What is expected: When you reach the line containing "The ML-estimated band-gap energy of InAgGe3Se8", begin copying exactly, and keep going through the last line of the records below, copying nothing before it.

Collected data:
{"formula": "(31-1)-oriented ZrCu₂Au₂Se₅ surface", "sg": "C2/m", "case": "from the bulk band edges", "xc": "ML-hybrid DFT (HSE06)", "valence band maximum below the vacuum level [eV]": 5.57}
{"formula": "Bi₂Au₉La", "sg": "R-3m", "xc": "ML-DFT (r2SCAN)", "enthalpy of formation [eV per atom]": -0.22}
{"formula": "Mn₂P₇Ir₃Rh₉", "sg": "P-6", "xc": "ML-DFT (r2SCAN)", "modulus of rigidity (G) [GPa]": 73}
{"formula": "amorphous La₀.₂₇As₀.₁₄Te₀.₅₉", "xc": "ML-r2SCAN+rVV10", "remark": "a learned potential made the glass", "formation energy [eV per atom]": -0.84}
{"formula": "RhF₃", "sg": "R-3c", "case": "S substitutional on F", "xc": "ML-r2SCAN with HSE06 band edges", "remark": "further charges may be stable", "(+/0) charge transition level above the VBM [eV]": 0.91}
{"formula": "Ba₂Bi₂O₅(100) on a WSe₂(0001) substrate", "xc": "ML-r2SCAN+rVV10", "remark": "this method failed a lab check", "interfacial work of separation [J/m2]": 0.28}
{"formula": "Ga₅CuSe₈", "sg": "P-42m", "xc": "ML-r2SCAN+rVV10", "hole mass [m₀]": 1.14}
{"formula": "Pt₂MnCa", "sg": "P4/mmm", "xc": "ML-DFT (r2SCAN)", "enthalpy of formation [eV per atom]": -0.78}
{"formula": "interface of LaYO₃ with PbZrO₃, coherently strained to (001)-oriented CaSnO₃", "xc": "an ML model of a dielectric-dependent hybrid+SOC", "remark": "this method failed a lab check", "ΔEc (PbZrO₃ relative to LaYO₃) [eV]": -2.86}
{"formula": "MgSe(100)/Cu₃VSe₄(100) interface", "xc": "ML-r2SCAN+rVV10 with HSE06 band edges", "ΔEv (MgSe relative to Cu₃VSe₄) [eV]": -0.18}
{"formula": "interface of Al₀.₁₈₇₅Ga₀.₈₁₂₅P with AlAs₀.₃₁₂₅P₀.₆₈₇₅, coherently strained to (110)-oriented Ge", "xc": "ML-HSE06+SOC", "remark": "this method failed a lab check", "ΔEc (AlAs₀.₃₁₂₅P₀.₆₈₇₅ relative to Al₀.₁₈₇₅Ga₀.₈₁₂₅P) [eV]": -0.21}
{"formula": "Cd₃MnTe₄", "sg": "P-43m", "case": "neutral Cd-site vacancy, cadmium chemical potential at its upper limit", "xc": "ML-r2SCAN+rVV10", "E_form [eV]": 2.68}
{"formula": "Mo3As2(201) surface", "sg": "P4/mbm", "xc": "ML-GGA-PBEsol", "surface energy [J/m2]": 1.39}
{"formula": "Co2Ge3(11-20) surface", "sg": "R-3c", "xc": "ML-r²SCAN", "surface energy [J/m2]": 1.19}
{"formula": "Cs2Ge2S3(01-18) surface", "sg": "R-3m", "xc": "ML-r2SCAN+rVV10", "surface energy [J/m2]": 0.23}
{"formula": "ScHf5N4", "sg": "P-1", "case": "(001) surface", "xc": "ML-GGA-PBEsol", "surface energy [J/m2]": 2.23}
{"formula": "La3Zr6O4(011) surface", "sg": "Pmmm", "xc": "ML-r2SCAN+rVV10", "surface energy [J/m2]": 1.60}
{"formula": "Mn6SnO8(111) surface", "sg": "Fm-3m", "xc": "ML-r²SCAN", "surface energy [J/m2]": 1.11}
{"formula": "BaAl2GeRh2S9(10-10) surface", "sg": "P63", "xc": "ML-r2SCAN+rVV10", "surface energy [J/m2]": 0.84}
{"formula": "PtOsP8F24(12-32) surface", "sg": "R3m", "xc": "ML-r2SCAN+rVV10", "surface energy [J/m2]": 0.10}
{"formula": "HgTe2(10-10) surface", "sg": "P3221", "xc": "ML-r2SCAN+rVV10", "surface energy [J/m2]": 0.30}
{"formula": "ordered K0.5Li0.5C(010) surface", "sg": "Pmmn", "xc": "ML-r²SCAN", "surface energy [J/m2]": 0.27}
{"formula": "Au6Zn8Ge(2-1-16) surface", "sg": "R-3", "xc": "ML-r²SCAN", "surface energy [J/m2]": 0.83}
{"formula": "MgSi2Se5", "sg": "I-42d", "case": "(102) surface", "xc": "ML-r2SCAN+rVV10", "surface energy [J/m2]": 0.52}
{"formula": "Ti10Al3Sr3(11-21) surface", "sg": "P-62m", "xc": "ML-r²SCAN", "surface energy [J/m2]": 1.17}
{"formula": "BaAu2BiAs(10-1) surface", "sg": "P21/m", "xc": "ML-r2SCAN+rVV10", "surface energy [J/m2]": 0.66}
{"formula": "C14H16N4O3(10-1) surface", "sg": "P-1", "xc": "ML-r2SCAN+rVV10", "surface energy [J/m2]": 0.14}
{"formula": "SrLa2Mg3(001) surface", "sg": "P4/mmm", "xc": "ML-r²SCAN", "surface energy [J/m2]": 0.63}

Estimates, from a fitted model

The ML-estimated band-gap energy of EuBiMo2O9 is generally given as 2.44 eV.
The ML-estimated band-gap energy of InAgGe3Se8 is generally given as 1.69 eV.
The ML-estimated band-gap energy of Cu2.78Ag0.22SbSe4 is generally given as 0.13 eV.
The ML-estimated band-gap energy of Cs2SnBr5.7I0.3 is generally given as 3.52 eV.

Answer to this problem:
The ML-estimated band-gap energy of InAgGe3Se8 is generally given as 1.69 eV.
The ML-estimated band-gap energy of Cu2.78Ag0.22SbSe4 is generally given as 0.13 eV.
The ML-estimated band-gap energy of Cs2SnBr5.7I0.3 is generally given as 3.52 eV.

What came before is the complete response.